■ **YOUR GOAL**:
Return all of the data exactly as given.

── ENTRIES SHOWN

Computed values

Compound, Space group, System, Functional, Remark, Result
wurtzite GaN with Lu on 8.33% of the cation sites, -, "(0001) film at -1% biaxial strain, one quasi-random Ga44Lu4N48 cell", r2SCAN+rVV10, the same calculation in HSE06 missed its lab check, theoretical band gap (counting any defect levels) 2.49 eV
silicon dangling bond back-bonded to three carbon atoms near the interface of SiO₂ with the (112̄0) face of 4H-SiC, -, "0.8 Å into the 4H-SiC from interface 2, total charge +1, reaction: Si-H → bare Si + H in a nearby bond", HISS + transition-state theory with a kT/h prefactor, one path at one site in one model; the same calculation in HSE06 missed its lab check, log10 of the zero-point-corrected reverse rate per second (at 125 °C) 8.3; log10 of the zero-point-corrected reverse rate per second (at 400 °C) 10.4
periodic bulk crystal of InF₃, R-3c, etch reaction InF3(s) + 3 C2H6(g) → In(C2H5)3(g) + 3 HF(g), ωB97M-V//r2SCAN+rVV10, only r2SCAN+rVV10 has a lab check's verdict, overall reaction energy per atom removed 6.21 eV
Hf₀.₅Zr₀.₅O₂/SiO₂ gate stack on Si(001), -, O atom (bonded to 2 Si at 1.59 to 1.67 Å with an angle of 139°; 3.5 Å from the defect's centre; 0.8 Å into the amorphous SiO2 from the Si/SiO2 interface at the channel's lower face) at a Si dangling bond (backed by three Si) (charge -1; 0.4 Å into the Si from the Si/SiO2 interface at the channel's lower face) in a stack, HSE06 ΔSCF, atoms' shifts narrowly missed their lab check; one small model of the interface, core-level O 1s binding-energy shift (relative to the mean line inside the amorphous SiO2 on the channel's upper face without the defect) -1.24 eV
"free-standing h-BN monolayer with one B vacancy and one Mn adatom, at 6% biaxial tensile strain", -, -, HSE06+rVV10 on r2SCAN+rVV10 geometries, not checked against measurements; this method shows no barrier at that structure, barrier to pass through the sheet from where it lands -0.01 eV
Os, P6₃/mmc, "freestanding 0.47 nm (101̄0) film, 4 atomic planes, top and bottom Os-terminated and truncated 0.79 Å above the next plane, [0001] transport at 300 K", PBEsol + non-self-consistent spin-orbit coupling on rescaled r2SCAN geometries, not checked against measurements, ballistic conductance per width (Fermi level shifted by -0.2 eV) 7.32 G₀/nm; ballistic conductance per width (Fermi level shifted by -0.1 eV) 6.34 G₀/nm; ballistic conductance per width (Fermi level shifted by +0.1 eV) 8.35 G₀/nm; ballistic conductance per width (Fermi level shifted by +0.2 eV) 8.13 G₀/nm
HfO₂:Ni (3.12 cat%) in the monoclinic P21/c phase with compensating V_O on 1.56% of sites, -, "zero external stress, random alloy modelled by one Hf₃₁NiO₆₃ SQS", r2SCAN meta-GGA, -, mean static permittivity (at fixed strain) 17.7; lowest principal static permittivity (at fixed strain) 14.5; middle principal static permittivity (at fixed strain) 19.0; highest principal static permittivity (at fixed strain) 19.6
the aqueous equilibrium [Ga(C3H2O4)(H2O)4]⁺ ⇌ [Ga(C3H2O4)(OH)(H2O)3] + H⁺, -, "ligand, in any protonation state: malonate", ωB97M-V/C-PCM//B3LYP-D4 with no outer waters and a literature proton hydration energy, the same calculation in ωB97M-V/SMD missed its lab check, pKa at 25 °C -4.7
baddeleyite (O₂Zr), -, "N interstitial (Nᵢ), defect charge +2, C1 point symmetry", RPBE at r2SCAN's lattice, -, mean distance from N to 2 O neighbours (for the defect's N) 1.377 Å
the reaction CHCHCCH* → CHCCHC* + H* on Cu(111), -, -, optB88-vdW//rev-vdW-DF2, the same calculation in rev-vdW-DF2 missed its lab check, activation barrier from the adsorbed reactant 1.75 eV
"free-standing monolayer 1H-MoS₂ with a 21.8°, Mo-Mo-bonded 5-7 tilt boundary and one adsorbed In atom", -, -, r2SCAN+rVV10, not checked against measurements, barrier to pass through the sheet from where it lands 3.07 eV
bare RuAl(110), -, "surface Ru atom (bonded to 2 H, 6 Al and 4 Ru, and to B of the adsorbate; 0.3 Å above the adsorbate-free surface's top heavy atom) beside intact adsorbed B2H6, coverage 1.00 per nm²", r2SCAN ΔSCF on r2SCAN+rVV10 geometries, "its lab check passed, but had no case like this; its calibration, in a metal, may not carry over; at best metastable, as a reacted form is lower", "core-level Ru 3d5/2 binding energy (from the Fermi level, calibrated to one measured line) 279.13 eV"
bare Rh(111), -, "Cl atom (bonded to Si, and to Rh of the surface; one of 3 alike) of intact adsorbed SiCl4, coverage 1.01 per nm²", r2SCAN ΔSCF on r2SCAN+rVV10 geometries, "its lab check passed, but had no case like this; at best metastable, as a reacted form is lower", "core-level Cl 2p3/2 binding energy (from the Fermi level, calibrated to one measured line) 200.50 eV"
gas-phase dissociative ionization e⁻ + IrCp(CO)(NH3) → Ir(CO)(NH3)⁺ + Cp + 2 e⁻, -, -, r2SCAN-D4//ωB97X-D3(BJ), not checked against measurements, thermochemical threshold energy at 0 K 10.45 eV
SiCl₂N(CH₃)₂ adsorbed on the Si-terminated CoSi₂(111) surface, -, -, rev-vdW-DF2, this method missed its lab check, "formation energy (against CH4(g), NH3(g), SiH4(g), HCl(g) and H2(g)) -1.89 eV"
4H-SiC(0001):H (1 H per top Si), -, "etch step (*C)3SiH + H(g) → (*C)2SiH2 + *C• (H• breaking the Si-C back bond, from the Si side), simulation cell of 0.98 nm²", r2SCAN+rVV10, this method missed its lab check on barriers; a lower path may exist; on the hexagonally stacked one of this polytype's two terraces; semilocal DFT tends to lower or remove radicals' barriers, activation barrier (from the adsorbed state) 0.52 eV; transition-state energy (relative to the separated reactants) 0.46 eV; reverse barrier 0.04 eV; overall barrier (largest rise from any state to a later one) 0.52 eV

────

■ **OUTPUT BELOW**:
Computed values

Compound, Space group, System, Functional, Remark, Result
wurtzite GaN with Lu on 8.33% of the cation sites, -, "(0001) film at -1% biaxial strain, one quasi-random Ga44Lu4N48 cell", r2SCAN+rVV10, the same calculation in HSE06 missed its lab check, theoretical band gap (counting any defect levels) 2.49 eV
silicon dangling bond back-bonded to three carbon atoms near the interface of SiO₂ with the (112̄0) face of 4H-SiC, -, "0.8 Å into the 4H-SiC from interface 2, total charge +1, reaction: Si-H → bare Si + H in a nearby bond", HISS + transition-state theory with a kT/h prefactor, one path at one site in one model; the same calculation in HSE06 missed its lab check, log10 of the zero-point-corrected reverse rate per second (at 125 °C) 8.3; log10 of the zero-point-corrected reverse rate per second (at 400 °C) 10.4
periodic bulk crystal of InF₃, R-3c, etch reaction InF3(s) + 3 C2H6(g) → In(C2H5)3(g) + 3 HF(g), ωB97M-V//r2SCAN+rVV10, only r2SCAN+rVV10 has a lab check's verdict, overall reaction energy per atom removed 6.21 eV
Hf₀.₅Zr₀.₅O₂/SiO₂ gate stack on Si(001), -, O atom (bonded to 2 Si at 1.59 to 1.67 Å with an angle of 139°; 3.5 Å from the defect's centre; 0.8 Å into the amorphous SiO2 from the Si/SiO2 interface at the channel's lower face) at a Si dangling bond (backed by three Si) (charge -1; 0.4 Å into the Si from the Si/SiO2 interface at the channel's lower face) in a stack, HSE06 ΔSCF, atoms' shifts narrowly missed their lab check; one small model of the interface, core-level O 1s binding-energy shift (relative to the mean line inside the amorphous SiO2 on the channel's upper face without the defect) -1.24 eV
"free-standing h-BN monolayer with one B vacancy and one Mn adatom, at 6% biaxial tensile strain", -, -, HSE06+rVV10 on r2SCAN+rVV10 geometries, not checked against measurements; this method shows no barrier at that structure, barrier to pass through the sheet from where it lands -0.01 eV
Os, P6₃/mmc, "freestanding 0.47 nm (101̄0) film, 4 atomic planes, top and bottom Os-terminated and truncated 0.79 Å above the next plane, [0001] transport at 300 K", PBEsol + non-self-consistent spin-orbit coupling on rescaled r2SCAN geometries, not checked against measurements, ballistic conductance per width (Fermi level shifted by -0.2 eV) 7.32 G₀/nm; ballistic conductance per width (Fermi level shifted by -0.1 eV) 6.34 G₀/nm; ballistic conductance per width (Fermi level shifted by +0.1 eV) 8.35 G₀/nm; ballistic conductance per width (Fermi level shifted by +0.2 eV) 8.13 G₀/nm
HfO₂:Ni (3.12 cat%) in the monoclinic P21/c phase with compensating V_O on 1.56% of sites, -, "zero external stress, random alloy modelled by one Hf₃₁NiO₆₃ SQS", r2SCAN meta-GGA, -, mean static permittivity (at fixed strain) 17.7; lowest principal static permittivity (at fixed strain) 14.5; middle principal static permittivity (at fixed strain) 19.0; highest principal static permittivity (at fixed strain) 19.6
the aqueous equilibrium [Ga(C3H2O4)(H2O)4]⁺ ⇌ [Ga(C3H2O4)(OH)(H2O)3] + H⁺, -, "ligand, in any protonation state: malonate", ωB97M-V/C-PCM//B3LYP-D4 with no outer waters and a literature proton hydration energy, the same calculation in ωB97M-V/SMD missed its lab check, pKa at 25 °C -4.7
baddeleyite (O₂Zr), -, "N interstitial (Nᵢ), defect charge +2, C1 point symmetry", RPBE at r2SCAN's lattice, -, mean distance from N to 2 O neighbours (for the defect's N) 1.377 Å
the reaction CHCHCCH* → CHCCHC* + H* on Cu(111), -, -, optB88-vdW//rev-vdW-DF2, the same calculation in rev-vdW-DF2 missed its lab check, activation barrier from the adsorbed reactant 1.75 eV
"free-standing monolayer 1H-MoS₂ with a 21.8°, Mo-Mo-bonded 5-7 tilt boundary and one adsorbed In atom", -, -, r2SCAN+rVV10, not checked against measurements, barrier to pass through the sheet from where it lands 3.07 eV
bare RuAl(110), -, "surface Ru atom (bonded to 2 H, 6 Al and 4 Ru, and to B of the adsorbate; 0.3 Å above the adsorbate-free surface's top heavy atom) beside intact adsorbed B2H6, coverage 1.00 per nm²", r2SCAN ΔSCF on r2SCAN+rVV10 geometries, "its lab check passed, but had no case like this; its calibration, in a metal, may not carry over; at best metastable, as a reacted form is lower", "core-level Ru 3d5/2 binding energy (from the Fermi level, calibrated to one measured line) 279.13 eV"
bare Rh(111), -, "Cl atom (bonded to Si, and to Rh of the surface; one of 3 alike) of intact adsorbed SiCl4, coverage 1.01 per nm²", r2SCAN ΔSCF on r2SCAN+rVV10 geometries, "its lab check passed, but had no case like this; at best metastable, as a reacted form is lower", "core-level Cl 2p3/2 binding energy (from the Fermi level, calibrated to one measured line) 200.50 eV"
gas-phase dissociative ionization e⁻ + IrCp(CO)(NH3) → Ir(CO)(NH3)⁺ + Cp + 2 e⁻, -, -, r2SCAN-D4//ωB97X-D3(BJ), not checked against measurements, thermochemical threshold energy at 0 K 10.45 eV
SiCl₂N(CH₃)₂ adsorbed on the Si-terminated CoSi₂(111) surface, -, -, rev-vdW-DF2, this method missed its lab check, "formation energy (against CH4(g), NH3(g), SiH4(g), HCl(g) and H2(g)) -1.89 eV"
4H-SiC(0001):H (1 H per top Si), -, "etch step (*C)3SiH + H(g) → (*C)2SiH2 + *C• (H• breaking the Si-C back bond, from the Si side), simulation cell of 0.98 nm²", r2SCAN+rVV10, this method missed its lab check on barriers; a lower path may exist; on the hexagonally stacked one of this polytype's two terraces; semilocal DFT tends to lower or remove radicals' barriers, activation barrier (from the adsorbed state) 0.52 eV; transition-state energy (relative to the separated reactants) 0.46 eV; reverse barrier 0.04 eV; overall barrier (largest rise from any state to a later one) 0.52 eV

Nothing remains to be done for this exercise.